| Task details |
From the first line of the records through the line containing "Ba2Ag3InGe4 [P-4m2, no.", retype every line exactly and nothing else.

───── Information given

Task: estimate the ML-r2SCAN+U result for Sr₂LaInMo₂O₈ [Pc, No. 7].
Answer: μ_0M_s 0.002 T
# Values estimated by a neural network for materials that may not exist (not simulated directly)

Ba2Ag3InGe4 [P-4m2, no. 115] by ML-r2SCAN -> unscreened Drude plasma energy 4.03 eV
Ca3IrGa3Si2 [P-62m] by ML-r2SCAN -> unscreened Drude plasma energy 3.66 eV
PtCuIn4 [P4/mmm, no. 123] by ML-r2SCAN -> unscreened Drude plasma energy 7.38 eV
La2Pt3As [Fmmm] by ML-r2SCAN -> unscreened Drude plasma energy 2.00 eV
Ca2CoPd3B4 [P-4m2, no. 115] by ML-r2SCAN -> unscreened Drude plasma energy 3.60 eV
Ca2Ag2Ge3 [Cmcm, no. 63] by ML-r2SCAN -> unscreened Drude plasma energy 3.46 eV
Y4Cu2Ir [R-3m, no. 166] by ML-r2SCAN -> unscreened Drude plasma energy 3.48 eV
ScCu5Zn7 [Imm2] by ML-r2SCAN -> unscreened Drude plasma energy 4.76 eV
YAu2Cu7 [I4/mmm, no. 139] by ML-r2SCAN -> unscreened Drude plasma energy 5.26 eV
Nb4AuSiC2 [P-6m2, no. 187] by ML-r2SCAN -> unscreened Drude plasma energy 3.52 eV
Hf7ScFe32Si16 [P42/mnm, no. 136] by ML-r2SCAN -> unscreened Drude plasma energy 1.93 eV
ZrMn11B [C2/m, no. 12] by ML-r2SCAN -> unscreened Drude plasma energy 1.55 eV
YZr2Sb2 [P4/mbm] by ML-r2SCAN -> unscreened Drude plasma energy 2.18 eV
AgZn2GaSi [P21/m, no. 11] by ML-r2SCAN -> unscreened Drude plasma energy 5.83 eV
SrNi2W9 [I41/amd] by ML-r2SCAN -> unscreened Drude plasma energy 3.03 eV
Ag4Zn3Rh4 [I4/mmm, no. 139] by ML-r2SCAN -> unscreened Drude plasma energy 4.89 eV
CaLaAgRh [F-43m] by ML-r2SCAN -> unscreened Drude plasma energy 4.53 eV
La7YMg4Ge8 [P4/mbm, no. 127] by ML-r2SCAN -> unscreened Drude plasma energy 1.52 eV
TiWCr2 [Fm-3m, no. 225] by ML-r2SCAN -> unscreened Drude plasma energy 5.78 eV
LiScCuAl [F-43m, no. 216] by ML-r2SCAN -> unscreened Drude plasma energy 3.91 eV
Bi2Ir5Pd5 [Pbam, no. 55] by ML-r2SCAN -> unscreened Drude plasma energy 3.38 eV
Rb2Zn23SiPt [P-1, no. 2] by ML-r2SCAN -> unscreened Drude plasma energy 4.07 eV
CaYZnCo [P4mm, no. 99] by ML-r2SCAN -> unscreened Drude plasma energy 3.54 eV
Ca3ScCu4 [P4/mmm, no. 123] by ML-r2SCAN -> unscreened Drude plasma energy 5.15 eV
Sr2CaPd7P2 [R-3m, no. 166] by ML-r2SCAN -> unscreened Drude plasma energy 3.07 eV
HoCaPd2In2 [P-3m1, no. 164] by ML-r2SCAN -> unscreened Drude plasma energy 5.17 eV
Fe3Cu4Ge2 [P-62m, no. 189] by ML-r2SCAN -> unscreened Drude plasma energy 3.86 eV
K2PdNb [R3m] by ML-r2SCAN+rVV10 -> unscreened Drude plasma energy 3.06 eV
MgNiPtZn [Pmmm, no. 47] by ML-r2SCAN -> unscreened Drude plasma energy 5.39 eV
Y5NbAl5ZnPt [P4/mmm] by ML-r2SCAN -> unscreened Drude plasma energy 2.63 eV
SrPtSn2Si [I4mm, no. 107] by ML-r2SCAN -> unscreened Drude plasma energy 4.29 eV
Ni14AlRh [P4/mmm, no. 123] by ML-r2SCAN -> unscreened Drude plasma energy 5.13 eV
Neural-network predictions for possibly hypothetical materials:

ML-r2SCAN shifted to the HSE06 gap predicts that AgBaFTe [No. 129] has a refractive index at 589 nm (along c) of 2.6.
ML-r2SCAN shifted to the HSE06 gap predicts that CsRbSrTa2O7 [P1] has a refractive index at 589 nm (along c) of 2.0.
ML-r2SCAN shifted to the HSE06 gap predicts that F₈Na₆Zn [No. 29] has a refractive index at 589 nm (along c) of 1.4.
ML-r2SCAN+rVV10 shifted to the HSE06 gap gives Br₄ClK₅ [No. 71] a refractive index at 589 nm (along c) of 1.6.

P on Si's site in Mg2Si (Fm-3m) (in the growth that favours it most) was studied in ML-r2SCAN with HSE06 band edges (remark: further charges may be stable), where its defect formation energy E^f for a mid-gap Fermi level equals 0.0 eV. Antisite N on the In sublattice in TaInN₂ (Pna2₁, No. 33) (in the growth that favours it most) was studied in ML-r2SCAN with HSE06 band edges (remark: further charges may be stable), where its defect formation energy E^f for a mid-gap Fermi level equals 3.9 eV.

──────────

| Problem solution |
Task: estimate the ML-r2SCAN+U result for Sr₂LaInMo₂O₈ [Pc, No. 7].
Answer: μ_0M_s 0.002 T
# Values estimated by a neural network for materials that may not exist (not simulated directly)

Ba2Ag3InGe4 [P-4m2, no. 115] by ML-r2SCAN -> unscreened Drude plasma energy 4.03 eV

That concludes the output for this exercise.